### [Task item]
From the data below, retype exactly the lines starting with the one that contains "Calculations on the (1-11)" and ending with the one that contains "With ML-r2SCAN+rVV10, we obtain for the (031)", both included.
*** Task data Section Begins ***
Neural-network predictions for real and hypothetical materials (not calculations):

Calculations on the (101) CdZn3Te4 surface (space group #121) with ML-DFT (r2SCAN) yield an ionisation energy of 5.5 eV.

With ML-DFT (r2SCAN), we obtain for the (010) NaBaZnGaS4 surface (space group #7) an ionisation energy of 5.5 eV.

Calculations on the (01-1) surface of C16H12N2O4S (space group P-1) with ML-r2SCAN+rVV10 yield an ionisation energy of 5.6 eV.

With ML-DFT (r2SCAN), we obtain for the (20-1) surface of Ca2Zr5N8 (space group C2/m) an ionisation energy of 4.2 eV.

Calculations on the (210) Ni2GeO4 surface (space group #62) with ML-r2SCAN+U yield an ionisation energy of 6.4 eV.

Calculations on the (1-11) Cs2Na2LiSi2Ge3 surface (space group #1) with ML-DFT (r2SCAN) yield an ionisation energy of 2.4 eV.

With ML-r2SCAN+rVV10, we obtain for the (011) AuO2Br surface (space group #20) an ionisation energy of 6.9 eV.

Calculations on the (010) surface of CsHg2F5 (space group P21/c) with ML-DFT (r2SCAN) yield an ionisation energy of 7.0 eV.

Calculations on the (211) AgPbAuSe2 surface (space group #15) with ML-DFT (r2SCAN) yield an ionisation energy of 5.1 eV.

Calculations on the (010) Cs2LiInAs2 surface (space group #72) with ML-r2SCAN+rVV10 yield an ionisation energy of 1.6 eV.

Calculations on the (0001) MgAl4N4 surface (space group #166) with ML-DFT (r2SCAN) yield an ionisation energy of 3.9 eV.

Calculations on the (21-2) ZnBeSnSiN4 surface (space group #7) with ML-DFT (r2SCAN) yield an ionisation energy of 5.3 eV.

With ML-r2SCAN+rVV10, we obtain for the (031) FrW2(NO2)F14 surface (space group #38) an ionisation energy of 9.4 eV.

Calculations on the (100) CdInAlTe4 surface (space group #33) with ML-DFT (r2SCAN) yield an ionisation energy of 5.6 eV.

Calculations on the (010) surface of Ba2AmSbO6 (space group Cm) with ML-DFT (r2SCAN) yield an ionisation energy of 4.1 eV.

With ML-DFT (r2SCAN), we obtain for the (110) Ba24Sr11CdO36 surface (space group #25) an ionisation energy of 3.3 eV.

Calculations on the (001) NiSeO3 surface (space group #62) with ML-r2SCAN+rVV10 yield an ionisation energy of 6.4 eV.

Calculations on the (110) Sr2FeN2 surface (space group #139) with ML-DFT (r2SCAN) yield an ionisation energy of 3.1 eV.

Calculations on the (130) Zr2VO2N3 surface (space group #63) with ML-DFT (r2SCAN) yield an ionisation energy of 5.2 eV.

With ML-DFT (r2SCAN), we obtain for the (010) PdAsO4 surface (space group #15) an ionisation energy of 7.6 eV.

Calculations on the (10-14) KInS2 surface (space group #166) with ML-r2SCAN+rVV10 yield an ionisation energy of 5.2 eV.

Calculations on the (001) GaSbSe surface (space group #52) with ML-r2SCAN+rVV10 yield an ionisation energy of 5.6 eV.

Calculations on the (001) FeSe surface (space group #10) with ML-r2SCAN+rVV10 yield an ionisation energy of 5.0 eV.

Calculations on the (001) SrNdSbS4 surface (space group #62) with ML-r2SCAN+rVV10 (remark: 4f levels left out) yield an ionisation energy of 5.3 eV.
*** Task data Section Ends ***
### [Completed exercise]
Calculations on the (1-11) Cs2Na2LiSi2Ge3 surface (space group #1) with ML-DFT (r2SCAN) yield an ionisation energy of 2.4 eV.

With ML-r2SCAN+rVV10, we obtain for the (011) AuO2Br surface (space group #20) an ionisation energy of 6.9 eV.

Calculations on the (010) surface of CsHg2F5 (space group P21/c) with ML-DFT (r2SCAN) yield an ionisation energy of 7.0 eV.

Calculations on the (211) AgPbAuSe2 surface (space group #15) with ML-DFT (r2SCAN) yield an ionisation energy of 5.1 eV.

Calculations on the (010) Cs2LiInAs2 surface (space group #72) with ML-r2SCAN+rVV10 yield an ionisation energy of 1.6 eV.

Calculations on the (0001) MgAl4N4 surface (space group #166) with ML-DFT (r2SCAN) yield an ionisation energy of 3.9 eV.

Calculations on the (21-2) ZnBeSnSiN4 surface (space group #7) with ML-DFT (r2SCAN) yield an ionisation energy of 5.3 eV.

With ML-r2SCAN+rVV10, we obtain for the (031) FrW2(NO2)F14 surface (space group #38) an ionisation energy of 9.4 eV.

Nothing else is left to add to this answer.